What needs to be done
Each line in the records below, from the one that contains "Mo 12.359 5.152 8.365" to the one that contains "Mo 7.074 2.074 8.207", should be reproduced exactly, the first and last included.

[Task inputs — start]

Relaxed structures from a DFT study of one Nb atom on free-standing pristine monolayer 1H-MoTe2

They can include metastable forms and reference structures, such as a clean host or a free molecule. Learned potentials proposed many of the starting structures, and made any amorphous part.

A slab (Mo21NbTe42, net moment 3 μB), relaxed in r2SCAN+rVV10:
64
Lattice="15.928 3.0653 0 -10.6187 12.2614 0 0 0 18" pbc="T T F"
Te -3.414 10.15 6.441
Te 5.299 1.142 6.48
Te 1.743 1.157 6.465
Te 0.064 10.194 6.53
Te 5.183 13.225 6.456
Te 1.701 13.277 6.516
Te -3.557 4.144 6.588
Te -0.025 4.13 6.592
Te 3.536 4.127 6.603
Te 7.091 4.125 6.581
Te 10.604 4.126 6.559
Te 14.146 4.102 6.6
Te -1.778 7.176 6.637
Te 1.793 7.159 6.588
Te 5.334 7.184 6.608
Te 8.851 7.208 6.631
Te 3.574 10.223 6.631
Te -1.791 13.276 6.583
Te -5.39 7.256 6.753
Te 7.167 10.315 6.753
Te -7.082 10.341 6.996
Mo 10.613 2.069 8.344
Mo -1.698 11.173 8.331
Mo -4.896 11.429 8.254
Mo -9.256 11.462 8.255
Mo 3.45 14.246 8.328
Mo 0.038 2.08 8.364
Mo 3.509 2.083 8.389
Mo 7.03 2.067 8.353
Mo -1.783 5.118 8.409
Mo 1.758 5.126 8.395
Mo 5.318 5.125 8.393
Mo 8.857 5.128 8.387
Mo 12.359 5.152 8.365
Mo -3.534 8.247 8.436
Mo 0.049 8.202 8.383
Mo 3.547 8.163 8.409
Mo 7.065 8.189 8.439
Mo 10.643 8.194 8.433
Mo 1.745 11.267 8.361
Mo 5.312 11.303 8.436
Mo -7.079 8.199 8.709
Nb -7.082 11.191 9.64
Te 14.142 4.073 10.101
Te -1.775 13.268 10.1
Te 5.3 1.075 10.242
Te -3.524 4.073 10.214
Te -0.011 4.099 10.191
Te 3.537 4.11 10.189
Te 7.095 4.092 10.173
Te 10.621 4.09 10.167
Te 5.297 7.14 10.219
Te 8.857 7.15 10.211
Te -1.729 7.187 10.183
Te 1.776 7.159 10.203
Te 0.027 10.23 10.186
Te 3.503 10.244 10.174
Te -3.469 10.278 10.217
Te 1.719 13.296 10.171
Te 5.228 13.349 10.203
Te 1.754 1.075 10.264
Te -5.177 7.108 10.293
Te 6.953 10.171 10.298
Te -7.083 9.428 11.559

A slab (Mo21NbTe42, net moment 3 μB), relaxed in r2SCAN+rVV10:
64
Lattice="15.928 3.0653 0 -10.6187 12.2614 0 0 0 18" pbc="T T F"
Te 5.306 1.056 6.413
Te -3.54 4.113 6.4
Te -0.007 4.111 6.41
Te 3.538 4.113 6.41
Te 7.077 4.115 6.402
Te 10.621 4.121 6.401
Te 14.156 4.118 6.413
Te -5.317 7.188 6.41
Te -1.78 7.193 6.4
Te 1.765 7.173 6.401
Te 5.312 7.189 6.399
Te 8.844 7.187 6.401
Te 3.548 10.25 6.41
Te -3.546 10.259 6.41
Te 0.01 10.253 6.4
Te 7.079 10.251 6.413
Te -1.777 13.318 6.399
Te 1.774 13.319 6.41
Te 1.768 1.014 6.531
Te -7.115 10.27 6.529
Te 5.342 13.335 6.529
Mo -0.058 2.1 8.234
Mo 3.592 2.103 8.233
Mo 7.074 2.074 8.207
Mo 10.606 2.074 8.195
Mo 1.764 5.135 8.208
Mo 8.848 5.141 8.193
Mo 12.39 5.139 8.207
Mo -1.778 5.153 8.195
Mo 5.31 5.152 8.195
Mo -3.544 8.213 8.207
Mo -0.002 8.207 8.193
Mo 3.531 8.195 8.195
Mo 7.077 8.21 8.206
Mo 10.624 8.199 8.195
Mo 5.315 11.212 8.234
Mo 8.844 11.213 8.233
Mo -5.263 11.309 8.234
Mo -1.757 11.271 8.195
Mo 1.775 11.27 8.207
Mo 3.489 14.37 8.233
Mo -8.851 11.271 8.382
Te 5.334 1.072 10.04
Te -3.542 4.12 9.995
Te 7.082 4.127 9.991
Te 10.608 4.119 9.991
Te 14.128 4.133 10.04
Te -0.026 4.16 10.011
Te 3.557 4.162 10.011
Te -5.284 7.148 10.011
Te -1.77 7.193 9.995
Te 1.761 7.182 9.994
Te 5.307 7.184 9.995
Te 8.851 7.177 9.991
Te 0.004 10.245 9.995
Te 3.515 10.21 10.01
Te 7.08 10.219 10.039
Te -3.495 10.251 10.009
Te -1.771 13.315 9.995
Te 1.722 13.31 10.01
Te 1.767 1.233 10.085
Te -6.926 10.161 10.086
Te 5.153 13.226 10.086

[Task inputs — finish]
[Task inputs — start]

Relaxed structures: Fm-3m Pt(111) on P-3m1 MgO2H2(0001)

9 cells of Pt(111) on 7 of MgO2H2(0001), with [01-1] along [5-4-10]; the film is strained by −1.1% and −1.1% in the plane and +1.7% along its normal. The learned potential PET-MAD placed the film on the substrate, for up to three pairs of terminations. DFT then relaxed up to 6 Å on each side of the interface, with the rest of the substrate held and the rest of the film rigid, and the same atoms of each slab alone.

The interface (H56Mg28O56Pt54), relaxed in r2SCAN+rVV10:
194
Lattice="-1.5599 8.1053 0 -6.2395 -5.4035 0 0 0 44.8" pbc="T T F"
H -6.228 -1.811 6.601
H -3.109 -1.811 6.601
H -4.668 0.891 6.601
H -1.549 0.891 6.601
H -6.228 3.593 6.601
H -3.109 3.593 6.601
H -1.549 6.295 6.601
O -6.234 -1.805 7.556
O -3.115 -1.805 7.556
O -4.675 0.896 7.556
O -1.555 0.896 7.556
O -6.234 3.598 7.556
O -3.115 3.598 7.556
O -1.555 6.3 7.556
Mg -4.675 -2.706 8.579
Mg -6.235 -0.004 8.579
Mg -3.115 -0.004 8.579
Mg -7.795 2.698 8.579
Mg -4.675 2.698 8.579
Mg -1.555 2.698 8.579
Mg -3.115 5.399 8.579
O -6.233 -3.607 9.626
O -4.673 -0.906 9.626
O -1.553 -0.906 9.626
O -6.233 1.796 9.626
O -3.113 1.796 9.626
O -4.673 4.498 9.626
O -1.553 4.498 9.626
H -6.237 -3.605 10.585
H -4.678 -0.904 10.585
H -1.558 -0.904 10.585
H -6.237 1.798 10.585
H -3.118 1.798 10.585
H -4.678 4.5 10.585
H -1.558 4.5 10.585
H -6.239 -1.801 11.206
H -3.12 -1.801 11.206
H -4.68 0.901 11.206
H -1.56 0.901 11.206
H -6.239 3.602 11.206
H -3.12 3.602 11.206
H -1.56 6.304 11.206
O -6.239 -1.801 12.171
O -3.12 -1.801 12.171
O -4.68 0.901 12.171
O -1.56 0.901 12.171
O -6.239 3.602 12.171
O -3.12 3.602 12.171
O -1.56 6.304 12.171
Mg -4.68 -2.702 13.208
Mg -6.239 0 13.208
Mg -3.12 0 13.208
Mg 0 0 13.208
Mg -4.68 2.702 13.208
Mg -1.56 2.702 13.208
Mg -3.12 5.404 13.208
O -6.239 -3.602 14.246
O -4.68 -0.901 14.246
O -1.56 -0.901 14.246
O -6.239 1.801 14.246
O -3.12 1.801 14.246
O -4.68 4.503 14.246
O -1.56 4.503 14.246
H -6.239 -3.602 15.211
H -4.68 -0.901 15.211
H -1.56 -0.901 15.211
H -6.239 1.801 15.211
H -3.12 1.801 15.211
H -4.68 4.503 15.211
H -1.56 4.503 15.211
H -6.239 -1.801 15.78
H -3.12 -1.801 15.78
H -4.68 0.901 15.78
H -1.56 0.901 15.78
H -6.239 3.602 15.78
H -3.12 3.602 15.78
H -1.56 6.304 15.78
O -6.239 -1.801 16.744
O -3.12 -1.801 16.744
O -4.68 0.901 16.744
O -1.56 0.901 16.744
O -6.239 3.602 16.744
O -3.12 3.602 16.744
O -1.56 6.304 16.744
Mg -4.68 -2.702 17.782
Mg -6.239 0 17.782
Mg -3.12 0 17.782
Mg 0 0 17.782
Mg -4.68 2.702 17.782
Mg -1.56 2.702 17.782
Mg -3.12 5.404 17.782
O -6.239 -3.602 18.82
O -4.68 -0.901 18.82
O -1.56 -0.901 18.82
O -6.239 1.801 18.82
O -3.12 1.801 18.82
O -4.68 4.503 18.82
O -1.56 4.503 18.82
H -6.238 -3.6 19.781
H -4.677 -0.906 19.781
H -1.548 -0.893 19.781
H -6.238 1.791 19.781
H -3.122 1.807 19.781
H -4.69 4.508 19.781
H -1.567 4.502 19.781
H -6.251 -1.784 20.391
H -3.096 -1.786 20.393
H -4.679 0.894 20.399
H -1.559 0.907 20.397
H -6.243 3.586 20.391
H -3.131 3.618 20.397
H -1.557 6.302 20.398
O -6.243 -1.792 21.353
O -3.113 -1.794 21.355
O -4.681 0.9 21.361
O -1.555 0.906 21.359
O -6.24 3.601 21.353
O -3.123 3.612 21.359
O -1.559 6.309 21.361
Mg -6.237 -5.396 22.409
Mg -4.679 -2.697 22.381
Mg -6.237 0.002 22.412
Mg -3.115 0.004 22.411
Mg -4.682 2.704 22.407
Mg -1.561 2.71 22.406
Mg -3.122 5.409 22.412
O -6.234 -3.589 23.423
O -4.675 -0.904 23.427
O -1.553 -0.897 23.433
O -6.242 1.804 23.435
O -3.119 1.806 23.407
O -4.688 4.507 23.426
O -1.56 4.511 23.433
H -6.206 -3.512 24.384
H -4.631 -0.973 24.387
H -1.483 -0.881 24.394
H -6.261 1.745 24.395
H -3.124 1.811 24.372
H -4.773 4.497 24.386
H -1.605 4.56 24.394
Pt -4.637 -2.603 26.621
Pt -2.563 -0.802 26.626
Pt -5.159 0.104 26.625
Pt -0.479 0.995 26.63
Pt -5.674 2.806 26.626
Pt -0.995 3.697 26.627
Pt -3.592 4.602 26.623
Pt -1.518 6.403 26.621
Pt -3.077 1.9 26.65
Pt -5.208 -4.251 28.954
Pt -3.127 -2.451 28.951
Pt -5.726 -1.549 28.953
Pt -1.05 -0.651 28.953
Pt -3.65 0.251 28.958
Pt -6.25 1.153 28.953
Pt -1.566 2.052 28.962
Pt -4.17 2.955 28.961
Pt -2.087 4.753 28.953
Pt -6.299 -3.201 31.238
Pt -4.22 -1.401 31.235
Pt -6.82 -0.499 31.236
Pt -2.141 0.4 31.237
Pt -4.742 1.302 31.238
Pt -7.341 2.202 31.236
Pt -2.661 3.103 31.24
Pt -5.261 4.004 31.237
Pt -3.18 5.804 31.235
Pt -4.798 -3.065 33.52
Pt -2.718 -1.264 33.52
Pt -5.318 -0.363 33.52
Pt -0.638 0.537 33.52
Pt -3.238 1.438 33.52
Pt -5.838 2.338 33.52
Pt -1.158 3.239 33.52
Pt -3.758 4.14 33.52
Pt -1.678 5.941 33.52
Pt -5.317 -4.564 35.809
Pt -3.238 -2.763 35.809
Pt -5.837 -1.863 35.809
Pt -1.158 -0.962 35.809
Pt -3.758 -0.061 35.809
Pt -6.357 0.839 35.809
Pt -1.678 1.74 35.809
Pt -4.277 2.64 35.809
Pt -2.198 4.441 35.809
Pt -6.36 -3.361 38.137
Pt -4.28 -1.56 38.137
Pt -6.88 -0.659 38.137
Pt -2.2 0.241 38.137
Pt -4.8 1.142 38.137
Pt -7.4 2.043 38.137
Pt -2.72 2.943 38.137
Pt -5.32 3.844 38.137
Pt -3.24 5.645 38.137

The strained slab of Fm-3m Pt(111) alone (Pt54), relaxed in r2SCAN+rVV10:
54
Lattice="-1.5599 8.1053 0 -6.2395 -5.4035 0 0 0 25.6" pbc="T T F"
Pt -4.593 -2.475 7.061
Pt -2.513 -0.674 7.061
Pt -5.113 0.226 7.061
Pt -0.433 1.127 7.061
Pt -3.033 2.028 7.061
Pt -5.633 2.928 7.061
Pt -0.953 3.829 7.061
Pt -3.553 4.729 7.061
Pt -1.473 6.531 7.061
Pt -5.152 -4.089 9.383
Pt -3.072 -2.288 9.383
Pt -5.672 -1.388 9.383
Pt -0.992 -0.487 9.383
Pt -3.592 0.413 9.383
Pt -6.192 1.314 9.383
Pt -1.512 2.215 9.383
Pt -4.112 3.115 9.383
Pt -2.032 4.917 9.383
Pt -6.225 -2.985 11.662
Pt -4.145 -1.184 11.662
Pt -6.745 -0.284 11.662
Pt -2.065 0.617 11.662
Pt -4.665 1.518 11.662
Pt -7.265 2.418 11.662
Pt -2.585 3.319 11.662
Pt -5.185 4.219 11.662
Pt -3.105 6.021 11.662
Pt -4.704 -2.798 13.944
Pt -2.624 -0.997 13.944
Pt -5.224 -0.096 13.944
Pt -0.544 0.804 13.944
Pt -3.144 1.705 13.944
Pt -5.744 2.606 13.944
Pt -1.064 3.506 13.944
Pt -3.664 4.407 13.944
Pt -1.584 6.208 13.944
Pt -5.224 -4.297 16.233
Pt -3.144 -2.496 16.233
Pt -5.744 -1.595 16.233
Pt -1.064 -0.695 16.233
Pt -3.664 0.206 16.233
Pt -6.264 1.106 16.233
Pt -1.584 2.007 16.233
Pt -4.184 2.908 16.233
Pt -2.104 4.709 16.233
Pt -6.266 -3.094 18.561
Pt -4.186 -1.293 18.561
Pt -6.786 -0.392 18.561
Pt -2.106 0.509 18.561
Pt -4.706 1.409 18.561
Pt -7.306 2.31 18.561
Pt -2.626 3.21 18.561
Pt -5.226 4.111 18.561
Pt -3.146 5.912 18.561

[Task inputs — finish]

Written solution
Mo 12.359 5.152 8.365
Mo -3.534 8.247 8.436
Mo 0.049 8.202 8.383
Mo 3.547 8.163 8.409
Mo 7.065 8.189 8.439
Mo 10.643 8.194 8.433
Mo 1.745 11.267 8.361
Mo 5.312 11.303 8.436
Mo -7.079 8.199 8.709
Nb -7.082 11.191 9.64
Te 14.142 4.073 10.101
Te -1.775 13.268 10.1
Te 5.3 1.075 10.242
Te -3.524 4.073 10.214
Te -0.011 4.099 10.191
Te 3.537 4.11 10.189
Te 7.095 4.092 10.173
Te 10.621 4.09 10.167
Te 5.297 7.14 10.219
Te 8.857 7.15 10.211
Te -1.729 7.187 10.183
Te 1.776 7.159 10.203
Te 0.027 10.23 10.186
Te 3.503 10.244 10.174
Te -3.469 10.278 10.217
Te 1.719 13.296 10.171
Te 5.228 13.349 10.203
Te 1.754 1.075 10.264
Te -5.177 7.108 10.293
Te 6.953 10.171 10.298
Te -7.083 9.428 11.559

A slab (Mo21NbTe42, net moment 3 μB), relaxed in r2SCAN+rVV10:
64
Lattice="15.928 3.0653 0 -10.6187 12.2614 0 0 0 18" pbc="T T F"
Te 5.306 1.056 6.413
Te -3.54 4.113 6.4
Te -0.007 4.111 6.41
Te 3.538 4.113 6.41
Te 7.077 4.115 6.402
Te 10.621 4.121 6.401
Te 14.156 4.118 6.413
Te -5.317 7.188 6.41
Te -1.78 7.193 6.4
Te 1.765 7.173 6.401
Te 5.312 7.189 6.399
Te 8.844 7.187 6.401
Te 3.548 10.25 6.41
Te -3.546 10.259 6.41
Te 0.01 10.253 6.4
Te 7.079 10.251 6.413
Te -1.777 13.318 6.399
Te 1.774 13.319 6.41
Te 1.768 1.014 6.531
Te -7.115 10.27 6.529
Te 5.342 13.335 6.529
Mo -0.058 2.1 8.234
Mo 3.592 2.103 8.233
Mo 7.074 2.074 8.207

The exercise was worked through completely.